What to produce: Nothing in the data may be altered; restate all of it exactly.

Dataset excerpt:
+ + +

First-principles data

When the Mo_Al + O_i defect complex in intermetallic CuAl2 (space group I4/mcm, no. 140) (modelled in a 96-site supercell of the θ phase) is calculated with DFT (r2SCAN) (remark: not checked against measurements; the interaction reaches far, so further shells and periodic images may matter; only an order of magnitude, with no vibrational entropy), the log10 of the equilibrium pairing constant (the pairs' concentration over the product of the lone atoms', all per host atom, in dilute solution at 100 °C) is 4.3 and the log10 of the equilibrium pairing constant (the pairs' concentration over the product of the lone atoms', all per host atom, in dilute solution at 400 °C) is 2.7.

We ran PBEsol on rescaled r2SCAN geometries on the Ag-N pair (Ag on Cu's site and interstitial N) in Cu (space group Fm-3m) (108-site supercell) (remark: not checked against measurements; only an order of magnitude, with no vibrational entropy) and found that its log10 of the equilibrium pairing constant (the pairs' concentration over the product of the lone atoms', all per host atom, in dilute solution at 100 °C) is 2.2 and its log10 of the equilibrium pairing constant (the pairs' concentration over the product of the lone atoms', all per host atom, in dilute solution at 400 °C) is 1.8.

+ + +

Problem solution:
First-principles data

When the Mo_Al + O_i defect complex in intermetallic CuAl2 (space group I4/mcm, no. 140) (modelled in a 96-site supercell of the θ phase) is calculated with DFT (r2SCAN) (remark: not checked against measurements; the interaction reaches far, so further shells and periodic images may matter; only an order of magnitude, with no vibrational entropy), the log10 of the equilibrium pairing constant (the pairs' concentration over the product of the lone atoms', all per host atom, in dilute solution at 100 °C) is 4.3 and the log10 of the equilibrium pairing constant (the pairs' concentration over the product of the lone atoms', all per host atom, in dilute solution at 400 °C) is 2.7.

We ran PBEsol on rescaled r2SCAN geometries on the Ag-N pair (Ag on Cu's site and interstitial N) in Cu (space group Fm-3m) (108-site supercell) (remark: not checked against measurements; only an order of magnitude, with no vibrational entropy) and found that its log10 of the equilibrium pairing constant (the pairs' concentration over the product of the lone atoms', all per host atom, in dilute solution at 100 °C) is 2.2 and its log10 of the equilibrium pairing constant (the pairs' concentration over the product of the lone atoms', all per host atom, in dilute solution at 400 °C) is 1.8.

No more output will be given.